**To do**
Every record is to be returned as written, with no omissions.

(Data for analysis Opens)

Simulation summary

amorphous Sb18Ge15Se67; r²SCAN+rVV10 (remark: a learned potential made the glass; this method failed its lab check; its conductivities tend to be low); Allen–Feldman κ at 600 K 0.145 W/m·K
Ga2O3-In2O3-GeO2-SnO2 glass (molar ratio 32:24.2:23.4:20.3); r²SCAN+rVV10 (remark: a learned potential made the glass; this method failed its lab check; its conductivities tend to be low); Allen–Feldman κ at 100 K 0.441 W/m·K; Allen–Feldman κ at 150 K 0.584 W/m·K; Allen–Feldman κ at 200 K 0.680 W/m·K; Allen–Feldman κ at 250 K 0.748 W/m·K; Allen–Feldman κ at 400 K 0.853 W/m·K; Allen–Feldman κ at 500 K 0.885 W/m·K
Se59Ge25Sb16 glass; r²SCAN+rVV10 (remark: a learned potential made the glass; this method failed its lab check; its conductivities tend to be low); Allen–Feldman κ at 600 K 0.160 W/m·K
Ge36Sb34Te30 glass; r²SCAN+rVV10 (remark: a learned potential made the glass; this method failed its lab check; its conductivities tend to be low); Allen–Feldman κ at 600 K 0.171 W/m·K
HfO2-Al2O3-SiO2 glass (molar ratio 62.1:24.2:13.7); r²SCAN+rVV10 (remark: a learned potential made the glass; this method failed its lab check; its conductivities tend to be low); Allen–Feldman κ at 100 K 0.361 W/m·K; Allen–Feldman κ at 150 K 0.522 W/m·K; Allen–Feldman κ at 200 K 0.649 W/m·K; Allen–Feldman κ at 250 K 0.745 W/m·K; Allen–Feldman κ at 400 K 0.910 W/m·K; Allen–Feldman κ at 500 K 0.963 W/m·K
ZnO-Ga2O3-SnO2 glass (molar ratio 64.4:14.9:20.7); r²SCAN+rVV10 (remark: a learned potential made the glass; this method failed its lab check; its conductivities tend to be low); Allen–Feldman κ at 100 K 0.473 W/m·K; Allen–Feldman κ at 150 K 0.622 W/m·K; Allen–Feldman κ at 200 K 0.721 W/m·K; Allen–Feldman κ at 250 K 0.789 W/m·K; Allen–Feldman κ at 400 K 0.893 W/m·K; Allen–Feldman κ at 500 K 0.924 W/m·K
Nb2O5-Al2O3-TiO2-GeO2 glass (molar ratio 23.9:21:29:26.1); r²SCAN+rVV10 (remark: a learned potential made the glass; this method failed its lab check; its conductivities tend to be low); Allen–Feldman κ at 100 K 0.437 W/m·K; Allen–Feldman κ at 150 K 0.617 W/m·K; Allen–Feldman κ at 200 K 0.747 W/m·K; Allen–Feldman κ at 250 K 0.842 W/m·K; Allen–Feldman κ at 400 K 1.00 W/m·K; Allen–Feldman κ at 500 K 1.06 W/m·K
Al2O3-La2O3-SiO2 glass (molar ratio 47:27:26.1); r²SCAN+rVV10 (remark: a learned potential made the glass; this method failed its lab check; its conductivities tend to be low); Allen–Feldman κ at 600 K 0.963 W/m·K
amorphous Si76H24 at 2.041 g/cm³; r²SCAN+rVV10 (remark: a learned potential made the glass; this method failed its lab check; its conductivities tend to be low); Allen–Feldman κ at 100 K 0.346 W/m·K; Allen–Feldman κ at 150 K 0.445 W/m·K; Allen–Feldman κ at 200 K 0.502 W/m·K; Allen–Feldman κ at 250 K 0.538 W/m·K; Allen–Feldman κ at 400 K 0.586 W/m·K; Allen–Feldman κ at 500 K 0.599 W/m·K
Si0.9Al0.1O1.42N0.35 glass; r²SCAN+rVV10 (remark: a learned potential made the glass; this method failed its lab check; its conductivities tend to be low); Allen–Feldman κ at 600 K 1.26 W/m·K
ZnO-GeO2-WO3 glass (molar ratio 65:25:10); r²SCAN+rVV10 (remark: a learned potential made the glass; this method failed its lab check; its conductivities tend to be low); Allen–Feldman κ at 600 K 0.719 W/m·K
Se49S29As22 glass; r²SCAN+rVV10 (remark: a learned potential made the glass; this method failed its lab check; its conductivities tend to be low); Allen–Feldman κ at 600 K 0.135 W/m·K
In2O3-ZnO glass (35.1 mol% In2O3, balance ZnO); r²SCAN+rVV10 (remark: a learned potential made the glass; this method failed its lab check; its conductivities tend to be low); Allen–Feldman κ at 100 K 0.465 W/m·K; Allen–Feldman κ at 150 K 0.600 W/m·K; Allen–Feldman κ at 200 K 0.691 W/m·K; Allen–Feldman κ at 250 K 0.752 W/m·K; Allen–Feldman κ at 400 K 0.842 W/m·K; Allen–Feldman κ at 500 K 0.868 W/m·K
Al0.72Si0.28O0.82N0.55 glass; r²SCAN+rVV10 (remark: a learned potential made the glass; this method failed its lab check; its conductivities tend to be low); Allen–Feldman κ at 600 K 1.76 W/m·K
Se37Si34Te29 glass; r²SCAN+rVV10 (remark: a learned potential made the glass; this method failed its lab check; its conductivities tend to be low); Allen–Feldman κ at 100 K 0.118 W/m·K; Allen–Feldman κ at 150 K 0.129 W/m·K; Allen–Feldman κ at 200 K 0.135 W/m·K; Allen–Feldman κ at 250 K 0.138 W/m·K; Allen–Feldman κ at 400 K 0.143 W/m·K; Allen–Feldman κ at 500 K 0.145 W/m·K
SiO2-Na2O glass (molar ratio 85.7:14.3); r²SCAN+rVV10 (remark: a learned potential made the glass; this method failed its lab check; its conductivities tend to be low); Allen–Feldman κ at 600 K 1.06 W/m·K
TiO2-GeO2-ZrO2 glass (molar ratio 62:27:11); r²SCAN+rVV10 (remark: a learned potential made the glass; this method failed its lab check; its conductivities tend to be low); Allen–Feldman κ at 600 K 1.25 W/m·K
SiO2-La2O3-TeO2 glass (molar ratio 38.7:7.5:53.8); r²SCAN+rVV10 (remark: a learned potential made the glass; this method failed its lab check; its conductivities tend to be low); Allen–Feldman κ at 600 K 0.597 W/m·K
S76Sb24 glass; r²SCAN+rVV10 (remark: a learned potential made the glass; this method failed its lab check; its conductivities tend to be low); Allen–Feldman κ at 100 K 0.150 W/m·K; Allen–Feldman κ at 150 K 0.163 W/m·K; Allen–Feldman κ at 200 K 0.170 W/m·K; Allen–Feldman κ at 250 K 0.173 W/m·K; Allen–Feldman κ at 400 K 0.177 W/m·K; Allen–Feldman κ at 500 K 0.178 W/m·K
Ge48Te29Se23 glass; r²SCAN+rVV10 (remark: a learned potential made the glass; this method failed its lab check; its conductivities tend to be low); Allen–Feldman κ at 600 K 0.185 W/m·K
Ga2O3-In2O3-ZnO glass (40.2 mol% In2O3 and 13.1 mol% ZnO, balance Ga2O3); r²SCAN+rVV10 (remark: a learned potential made the glass; this method failed its lab check; its conductivities tend to be low); Allen–Feldman κ at 600 K 0.888 W/m·K
SiO2-La2O3-ZrO2 glass (molar ratio 67.5:25:7.5); r²SCAN+rVV10 (remark: a learned potential made the glass; this method failed its lab check; its conductivities tend to be low); Allen–Feldman κ at 600 K 0.737 W/m·K
Te57S27Sb16 glass; r²SCAN+rVV10 (remark: a learned potential made the glass; this method failed its lab check; its conductivities tend to be low); Allen–Feldman κ at 600 K 0.141 W/m·K
amorphous Ti67Ta28Pb5 oxide; r²SCAN+rVV10 (remark: a learned potential made the glass; this method failed its lab check; its conductivities tend to be low); Allen–Feldman κ at 600 K 1.07 W/m·K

(Data for analysis Closes)

**Output for this task**
Simulation summary

amorphous Sb18Ge15Se67; r²SCAN+rVV10 (remark: a learned potential made the glass; this method failed its lab check; its conductivities tend to be low); Allen–Feldman κ at 600 K 0.145 W/m·K
Ga2O3-In2O3-GeO2-SnO2 glass (molar ratio 32:24.2:23.4:20.3); r²SCAN+rVV10 (remark: a learned potential made the glass; this method failed its lab check; its conductivities tend to be low); Allen–Feldman κ at 100 K 0.441 W/m·K; Allen–Feldman κ at 150 K 0.584 W/m·K; Allen–Feldman κ at 200 K 0.680 W/m·K; Allen–Feldman κ at 250 K 0.748 W/m·K; Allen–Feldman κ at 400 K 0.853 W/m·K; Allen–Feldman κ at 500 K 0.885 W/m·K
Se59Ge25Sb16 glass; r²SCAN+rVV10 (remark: a learned potential made the glass; this method failed its lab check; its conductivities tend to be low); Allen–Feldman κ at 600 K 0.160 W/m·K
Ge36Sb34Te30 glass; r²SCAN+rVV10 (remark: a learned potential made the glass; this method failed its lab check; its conductivities tend to be low); Allen–Feldman κ at 600 K 0.171 W/m·K
HfO2-Al2O3-SiO2 glass (molar ratio 62.1:24.2:13.7); r²SCAN+rVV10 (remark: a learned potential made the glass; this method failed its lab check; its conductivities tend to be low); Allen–Feldman κ at 100 K 0.361 W/m·K; Allen–Feldman κ at 150 K 0.522 W/m·K; Allen–Feldman κ at 200 K 0.649 W/m·K; Allen–Feldman κ at 250 K 0.745 W/m·K; Allen–Feldman κ at 400 K 0.910 W/m·K; Allen–Feldman κ at 500 K 0.963 W/m·K
ZnO-Ga2O3-SnO2 glass (molar ratio 64.4:14.9:20.7); r²SCAN+rVV10 (remark: a learned potential made the glass; this method failed its lab check; its conductivities tend to be low); Allen–Feldman κ at 100 K 0.473 W/m·K; Allen–Feldman κ at 150 K 0.622 W/m·K; Allen–Feldman κ at 200 K 0.721 W/m·K; Allen–Feldman κ at 250 K 0.789 W/m·K; Allen–Feldman κ at 400 K 0.893 W/m·K; Allen–Feldman κ at 500 K 0.924 W/m·K
Nb2O5-Al2O3-TiO2-GeO2 glass (molar ratio 23.9:21:29:26.1); r²SCAN+rVV10 (remark: a learned potential made the glass; this method failed its lab check; its conductivities tend to be low); Allen–Feldman κ at 100 K 0.437 W/m·K; Allen–Feldman κ at 150 K 0.617 W/m·K; Allen–Feldman κ at 200 K 0.747 W/m·K; Allen–Feldman κ at 250 K 0.842 W/m·K; Allen–Feldman κ at 400 K 1.00 W/m·K; Allen–Feldman κ at 500 K 1.06 W/m·K
Al2O3-La2O3-SiO2 glass (molar ratio 47:27:26.1); r²SCAN+rVV10 (remark: a learned potential made the glass; this method failed its lab check; its conductivities tend to be low); Allen–Feldman κ at 600 K 0.963 W/m·K
amorphous Si76H24 at 2.041 g/cm³; r²SCAN+rVV10 (remark: a learned potential made the glass; this method failed its lab check; its conductivities tend to be low); Allen–Feldman κ at 100 K 0.346 W/m·K; Allen–Feldman κ at 150 K 0.445 W/m·K; Allen–Feldman κ at 200 K 0.502 W/m·K; Allen–Feldman κ at 250 K 0.538 W/m·K; Allen–Feldman κ at 400 K 0.586 W/m·K; Allen–Feldman κ at 500 K 0.599 W/m·K
Si0.9Al0.1O1.42N0.35 glass; r²SCAN+rVV10 (remark: a learned potential made the glass; this method failed its lab check; its conductivities tend to be low); Allen–Feldman κ at 600 K 1.26 W/m·K
ZnO-GeO2-WO3 glass (molar ratio 65:25:10); r²SCAN+rVV10 (remark: a learned potential made the glass; this method failed its lab check; its conductivities tend to be low); Allen–Feldman κ at 600 K 0.719 W/m·K
Se49S29As22 glass; r²SCAN+rVV10 (remark: a learned potential made the glass; this method failed its lab check; its conductivities tend to be low); Allen–Feldman κ at 600 K 0.135 W/m·K
In2O3-ZnO glass (35.1 mol% In2O3, balance ZnO); r²SCAN+rVV10 (remark: a learned potential made the glass; this method failed its lab check; its conductivities tend to be low); Allen–Feldman κ at 100 K 0.465 W/m·K; Allen–Feldman κ at 150 K 0.600 W/m·K; Allen–Feldman κ at 200 K 0.691 W/m·K; Allen–Feldman κ at 250 K 0.752 W/m·K; Allen–Feldman κ at 400 K 0.842 W/m·K; Allen–Feldman κ at 500 K 0.868 W/m·K
Al0.72Si0.28O0.82N0.55 glass; r²SCAN+rVV10 (remark: a learned potential made the glass; this method failed its lab check; its conductivities tend to be low); Allen–Feldman κ at 600 K 1.76 W/m·K
Se37Si34Te29 glass; r²SCAN+rVV10 (remark: a learned potential made the glass; this method failed its lab check; its conductivities tend to be low); Allen–Feldman κ at 100 K 0.118 W/m·K; Allen–Feldman κ at 150 K 0.129 W/m·K; Allen–Feldman κ at 200 K 0.135 W/m·K; Allen–Feldman κ at 250 K 0.138 W/m·K; Allen–Feldman κ at 400 K 0.143 W/m·K; Allen–Feldman κ at 500 K 0.145 W/m·K
SiO2-Na2O glass (molar ratio 85.7:14.3); r²SCAN+rVV10 (remark: a learned potential made the glass; this method failed its lab check; its conductivities tend to be low); Allen–Feldman κ at 600 K 1.06 W/m·K
TiO2-GeO2-ZrO2 glass (molar ratio 62:27:11); r²SCAN+rVV10 (remark: a learned potential made the glass; this method failed its lab check; its conductivities tend to be low); Allen–Feldman κ at 600 K 1.25 W/m·K
SiO2-La2O3-TeO2 glass (molar ratio 38.7:7.5:53.8); r²SCAN+rVV10 (remark: a learned potential made the glass; this method failed its lab check; its conductivities tend to be low); Allen–Feldman κ at 600 K 0.597 W/m·K
S76Sb24 glass; r²SCAN+rVV10 (remark: a learned potential made the glass; this method failed its lab check; its conductivities tend to be low); Allen–Feldman κ at 100 K 0.150 W/m·K; Allen–Feldman κ at 150 K 0.163 W/m·K; Allen–Feldman κ at 200 K 0.170 W/m·K; Allen–Feldman κ at 250 K 0.173 W/m·K; Allen–Feldman κ at 400 K 0.177 W/m·K; Allen–Feldman κ at 500 K 0.178 W/m·K
Ge48Te29Se23 glass; r²SCAN+rVV10 (remark: a learned potential made the glass; this method failed its lab check; its conductivities tend to be low); Allen–Feldman κ at 600 K 0.185 W/m·K
Ga2O3-In2O3-ZnO glass (40.2 mol% In2O3 and 13.1 mol% ZnO, balance Ga2O3); r²SCAN+rVV10 (remark: a learned potential made the glass; this method failed its lab check; its conductivities tend to be low); Allen–Feldman κ at 600 K 0.888 W/m·K
SiO2-La2O3-ZrO2 glass (molar ratio 67.5:25:7.5); r²SCAN+rVV10 (remark: a learned potential made the glass; this method failed its lab check; its conductivities tend to be low); Allen–Feldman κ at 600 K 0.737 W/m·K
Te57S27Sb16 glass; r²SCAN+rVV10 (remark: a learned potential made the glass; this method failed its lab check; its conductivities tend to be low); Allen–Feldman κ at 600 K 0.141 W/m·K
amorphous Ti67Ta28Pb5 oxide; r²SCAN+rVV10 (remark: a learned potential made the glass; this method failed its lab check; its conductivities tend to be low); Allen–Feldman κ at 600 K 1.07 W/m·K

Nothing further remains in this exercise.